Exercise brief: Use the entries below and reproduce exactly the lines from the one containing "gradient Vzz (Ge)" down to the one containing "gradient Vzz (Mn)", both of them included.

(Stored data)
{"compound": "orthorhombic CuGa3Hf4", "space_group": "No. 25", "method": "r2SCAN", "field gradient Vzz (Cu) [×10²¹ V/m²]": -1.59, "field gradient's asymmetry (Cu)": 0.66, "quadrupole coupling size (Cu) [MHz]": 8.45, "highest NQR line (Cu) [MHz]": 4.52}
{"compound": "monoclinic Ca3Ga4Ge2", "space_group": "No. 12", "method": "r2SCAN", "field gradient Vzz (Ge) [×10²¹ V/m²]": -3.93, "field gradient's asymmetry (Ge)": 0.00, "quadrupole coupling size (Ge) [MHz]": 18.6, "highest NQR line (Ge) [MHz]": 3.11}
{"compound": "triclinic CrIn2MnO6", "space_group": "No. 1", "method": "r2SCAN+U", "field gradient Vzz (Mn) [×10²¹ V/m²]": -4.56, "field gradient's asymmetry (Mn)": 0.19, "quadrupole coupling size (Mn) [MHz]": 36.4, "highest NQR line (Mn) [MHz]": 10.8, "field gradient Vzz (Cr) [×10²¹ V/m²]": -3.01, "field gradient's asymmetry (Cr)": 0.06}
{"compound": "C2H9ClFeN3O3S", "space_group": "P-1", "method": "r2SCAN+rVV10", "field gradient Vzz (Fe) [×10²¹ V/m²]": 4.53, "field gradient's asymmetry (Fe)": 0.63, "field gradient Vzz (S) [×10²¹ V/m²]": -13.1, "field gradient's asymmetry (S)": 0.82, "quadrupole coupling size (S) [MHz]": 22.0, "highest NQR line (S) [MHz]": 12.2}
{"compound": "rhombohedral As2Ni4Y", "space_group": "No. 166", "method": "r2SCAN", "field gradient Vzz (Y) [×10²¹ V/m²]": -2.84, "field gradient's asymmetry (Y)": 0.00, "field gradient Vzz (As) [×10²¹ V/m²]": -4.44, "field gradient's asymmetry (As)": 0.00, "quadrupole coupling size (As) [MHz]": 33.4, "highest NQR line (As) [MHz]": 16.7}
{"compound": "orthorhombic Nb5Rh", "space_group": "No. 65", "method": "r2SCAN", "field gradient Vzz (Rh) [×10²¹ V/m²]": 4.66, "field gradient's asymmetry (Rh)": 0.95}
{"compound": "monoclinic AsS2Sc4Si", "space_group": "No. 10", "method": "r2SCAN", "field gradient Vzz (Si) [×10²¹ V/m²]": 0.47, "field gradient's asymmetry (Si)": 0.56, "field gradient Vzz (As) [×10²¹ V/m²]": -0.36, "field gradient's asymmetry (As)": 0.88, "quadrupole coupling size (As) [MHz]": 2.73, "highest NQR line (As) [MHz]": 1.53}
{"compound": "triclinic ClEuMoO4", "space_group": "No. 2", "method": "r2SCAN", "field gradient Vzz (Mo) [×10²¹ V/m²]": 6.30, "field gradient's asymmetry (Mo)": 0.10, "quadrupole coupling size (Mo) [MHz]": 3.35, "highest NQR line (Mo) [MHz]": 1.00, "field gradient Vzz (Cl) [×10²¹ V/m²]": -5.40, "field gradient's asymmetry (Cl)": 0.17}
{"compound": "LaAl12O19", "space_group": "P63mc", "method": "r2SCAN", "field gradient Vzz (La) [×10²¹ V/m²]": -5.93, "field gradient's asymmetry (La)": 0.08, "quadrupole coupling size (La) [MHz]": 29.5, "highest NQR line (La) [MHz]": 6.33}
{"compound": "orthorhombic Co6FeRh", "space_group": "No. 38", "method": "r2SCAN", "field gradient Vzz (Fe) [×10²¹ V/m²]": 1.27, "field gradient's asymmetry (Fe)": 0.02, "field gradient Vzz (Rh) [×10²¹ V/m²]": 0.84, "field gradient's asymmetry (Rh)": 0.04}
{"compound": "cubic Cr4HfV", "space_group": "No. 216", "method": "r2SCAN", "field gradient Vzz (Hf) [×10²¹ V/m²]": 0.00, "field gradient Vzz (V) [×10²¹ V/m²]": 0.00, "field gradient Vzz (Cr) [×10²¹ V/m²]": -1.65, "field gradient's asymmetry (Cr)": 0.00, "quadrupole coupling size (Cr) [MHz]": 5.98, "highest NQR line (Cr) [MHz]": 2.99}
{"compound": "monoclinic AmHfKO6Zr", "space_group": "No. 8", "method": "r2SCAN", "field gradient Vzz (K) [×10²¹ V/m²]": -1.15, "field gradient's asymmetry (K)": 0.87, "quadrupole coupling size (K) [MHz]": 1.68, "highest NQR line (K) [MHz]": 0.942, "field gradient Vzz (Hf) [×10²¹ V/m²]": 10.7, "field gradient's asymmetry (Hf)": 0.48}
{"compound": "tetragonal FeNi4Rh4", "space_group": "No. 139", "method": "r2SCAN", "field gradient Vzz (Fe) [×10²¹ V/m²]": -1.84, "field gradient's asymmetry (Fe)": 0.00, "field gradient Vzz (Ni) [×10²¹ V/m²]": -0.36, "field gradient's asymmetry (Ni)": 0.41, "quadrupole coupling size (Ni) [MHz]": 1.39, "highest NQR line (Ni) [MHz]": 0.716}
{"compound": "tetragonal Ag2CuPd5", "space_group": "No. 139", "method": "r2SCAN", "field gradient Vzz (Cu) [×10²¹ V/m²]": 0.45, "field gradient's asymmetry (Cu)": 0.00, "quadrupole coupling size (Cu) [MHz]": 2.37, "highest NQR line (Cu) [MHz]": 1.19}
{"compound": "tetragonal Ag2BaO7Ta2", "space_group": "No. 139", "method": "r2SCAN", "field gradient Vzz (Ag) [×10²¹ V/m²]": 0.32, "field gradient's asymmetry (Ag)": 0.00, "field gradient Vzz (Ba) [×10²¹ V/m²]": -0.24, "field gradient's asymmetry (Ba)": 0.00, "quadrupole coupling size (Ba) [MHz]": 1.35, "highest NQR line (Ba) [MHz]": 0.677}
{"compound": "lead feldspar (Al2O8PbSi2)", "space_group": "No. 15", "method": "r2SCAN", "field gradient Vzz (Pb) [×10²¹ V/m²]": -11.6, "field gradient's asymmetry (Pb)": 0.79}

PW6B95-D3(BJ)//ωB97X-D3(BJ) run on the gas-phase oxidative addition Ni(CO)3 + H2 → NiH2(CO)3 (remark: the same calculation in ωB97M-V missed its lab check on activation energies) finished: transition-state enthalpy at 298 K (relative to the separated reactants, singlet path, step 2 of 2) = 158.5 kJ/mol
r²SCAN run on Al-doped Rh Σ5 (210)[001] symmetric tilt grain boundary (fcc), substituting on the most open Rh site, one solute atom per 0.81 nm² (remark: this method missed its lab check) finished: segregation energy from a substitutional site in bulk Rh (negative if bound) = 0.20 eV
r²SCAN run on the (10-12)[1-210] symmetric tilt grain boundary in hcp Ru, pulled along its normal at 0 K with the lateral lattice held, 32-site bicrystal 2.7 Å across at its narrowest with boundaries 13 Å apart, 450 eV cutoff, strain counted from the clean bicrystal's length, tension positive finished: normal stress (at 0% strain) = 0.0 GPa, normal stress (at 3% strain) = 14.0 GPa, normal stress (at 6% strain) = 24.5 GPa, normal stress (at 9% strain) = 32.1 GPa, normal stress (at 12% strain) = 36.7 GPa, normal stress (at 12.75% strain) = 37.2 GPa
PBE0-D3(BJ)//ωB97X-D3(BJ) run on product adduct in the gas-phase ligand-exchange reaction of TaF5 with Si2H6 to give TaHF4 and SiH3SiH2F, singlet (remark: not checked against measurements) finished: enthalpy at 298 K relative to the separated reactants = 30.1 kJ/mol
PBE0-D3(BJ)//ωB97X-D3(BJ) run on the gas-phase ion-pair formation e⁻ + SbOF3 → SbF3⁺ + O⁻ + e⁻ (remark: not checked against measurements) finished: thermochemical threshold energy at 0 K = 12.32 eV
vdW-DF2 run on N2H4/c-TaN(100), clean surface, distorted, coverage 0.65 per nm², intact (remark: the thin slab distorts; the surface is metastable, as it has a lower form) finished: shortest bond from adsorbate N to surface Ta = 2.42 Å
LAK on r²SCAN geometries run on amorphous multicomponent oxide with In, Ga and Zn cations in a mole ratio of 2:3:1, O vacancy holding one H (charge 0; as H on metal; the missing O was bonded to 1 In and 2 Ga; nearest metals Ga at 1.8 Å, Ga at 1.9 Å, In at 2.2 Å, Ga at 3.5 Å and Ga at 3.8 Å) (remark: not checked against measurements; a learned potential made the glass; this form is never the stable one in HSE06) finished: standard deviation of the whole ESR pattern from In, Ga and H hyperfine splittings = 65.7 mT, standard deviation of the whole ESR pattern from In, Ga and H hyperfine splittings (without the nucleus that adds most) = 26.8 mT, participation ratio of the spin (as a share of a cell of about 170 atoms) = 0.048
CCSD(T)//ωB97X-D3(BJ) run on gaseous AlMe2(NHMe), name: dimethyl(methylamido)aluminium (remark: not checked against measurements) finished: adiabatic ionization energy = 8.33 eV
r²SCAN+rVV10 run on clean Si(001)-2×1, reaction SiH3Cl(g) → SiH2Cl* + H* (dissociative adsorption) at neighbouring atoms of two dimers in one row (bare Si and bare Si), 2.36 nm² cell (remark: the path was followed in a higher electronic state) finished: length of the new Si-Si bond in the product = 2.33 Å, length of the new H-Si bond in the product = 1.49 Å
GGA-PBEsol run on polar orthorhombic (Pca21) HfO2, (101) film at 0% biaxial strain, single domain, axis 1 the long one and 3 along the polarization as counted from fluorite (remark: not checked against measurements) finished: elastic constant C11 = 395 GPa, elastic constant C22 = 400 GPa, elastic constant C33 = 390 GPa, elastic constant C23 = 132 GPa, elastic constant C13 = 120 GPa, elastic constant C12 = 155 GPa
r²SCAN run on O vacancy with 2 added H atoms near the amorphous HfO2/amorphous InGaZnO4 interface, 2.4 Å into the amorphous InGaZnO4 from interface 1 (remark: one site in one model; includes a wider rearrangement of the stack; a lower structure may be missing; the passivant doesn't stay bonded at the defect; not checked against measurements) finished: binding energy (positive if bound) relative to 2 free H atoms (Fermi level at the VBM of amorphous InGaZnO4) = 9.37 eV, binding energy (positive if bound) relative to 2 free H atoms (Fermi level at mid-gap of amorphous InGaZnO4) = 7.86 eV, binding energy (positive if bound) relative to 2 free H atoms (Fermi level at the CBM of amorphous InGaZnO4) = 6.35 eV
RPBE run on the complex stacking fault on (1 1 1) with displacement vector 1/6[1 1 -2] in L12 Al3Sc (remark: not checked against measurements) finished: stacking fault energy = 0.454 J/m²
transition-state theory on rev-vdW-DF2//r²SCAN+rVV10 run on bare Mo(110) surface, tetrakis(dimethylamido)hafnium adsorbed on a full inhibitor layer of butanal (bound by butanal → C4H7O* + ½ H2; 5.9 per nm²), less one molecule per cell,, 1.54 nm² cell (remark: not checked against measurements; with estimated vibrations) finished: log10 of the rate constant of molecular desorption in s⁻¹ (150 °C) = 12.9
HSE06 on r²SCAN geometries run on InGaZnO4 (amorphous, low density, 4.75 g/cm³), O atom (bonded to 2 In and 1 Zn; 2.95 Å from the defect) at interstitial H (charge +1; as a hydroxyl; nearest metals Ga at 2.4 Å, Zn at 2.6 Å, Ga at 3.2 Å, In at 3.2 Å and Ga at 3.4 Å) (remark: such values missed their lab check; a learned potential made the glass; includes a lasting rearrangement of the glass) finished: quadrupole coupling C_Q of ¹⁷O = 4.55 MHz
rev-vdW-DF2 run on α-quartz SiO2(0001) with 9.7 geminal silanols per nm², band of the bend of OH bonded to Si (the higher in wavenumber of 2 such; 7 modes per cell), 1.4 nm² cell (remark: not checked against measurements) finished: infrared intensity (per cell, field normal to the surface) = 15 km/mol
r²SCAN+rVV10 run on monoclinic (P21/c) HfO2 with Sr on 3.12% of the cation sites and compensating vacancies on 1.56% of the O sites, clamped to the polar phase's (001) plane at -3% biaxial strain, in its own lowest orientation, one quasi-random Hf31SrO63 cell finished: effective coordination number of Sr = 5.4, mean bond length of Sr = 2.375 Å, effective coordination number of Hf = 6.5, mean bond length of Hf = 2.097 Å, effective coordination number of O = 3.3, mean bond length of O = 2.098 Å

Exercise answer:
{"compound": "monoclinic Ca3Ga4Ge2", "space_group": "No. 12", "method": "r2SCAN", "field gradient Vzz (Ge) [×10²¹ V/m²]": -3.93, "field gradient's asymmetry (Ge)": 0.00, "quadrupole coupling size (Ge) [MHz]": 18.6, "highest NQR line (Ge) [MHz]": 3.11}
{"compound": "triclinic CrIn2MnO6", "space_group": "No. 1", "method": "r2SCAN+U", "field gradient Vzz (Mn) [×10²¹ V/m²]": -4.56, "field gradient's asymmetry (Mn)": 0.19, "quadrupole coupling size (Mn) [MHz]": 36.4, "highest NQR line (Mn) [MHz]": 10.8, "field gradient Vzz (Cr) [×10²¹ V/m²]": -3.01, "field gradient's asymmetry (Cr)": 0.06}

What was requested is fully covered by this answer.